### What the exercise asks
Transcribe each line below without altering anything.

### Data section

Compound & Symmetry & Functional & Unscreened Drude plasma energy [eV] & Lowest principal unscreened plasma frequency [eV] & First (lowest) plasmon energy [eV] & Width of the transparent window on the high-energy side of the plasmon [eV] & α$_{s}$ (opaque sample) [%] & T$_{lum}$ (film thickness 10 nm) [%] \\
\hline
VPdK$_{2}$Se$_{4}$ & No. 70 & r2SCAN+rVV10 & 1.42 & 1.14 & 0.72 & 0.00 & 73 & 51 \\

### Exercise result
Compound & Symmetry & Functional & Unscreened Drude plasma energy [eV] & Lowest principal unscreened plasma frequency [eV] & First (lowest) plasmon energy [eV] & Width of the transparent window on the high-energy side of the plasmon [eV] & α$_{s}$ (opaque sample) [%] & T$_{lum}$ (film thickness 10 nm) [%] \\
\hline
VPdK$_{2}$Se$_{4}$ & No. 70 & r2SCAN+rVV10 & 1.42 & 1.14 & 0.72 & 0.00 & 73 & 51 \\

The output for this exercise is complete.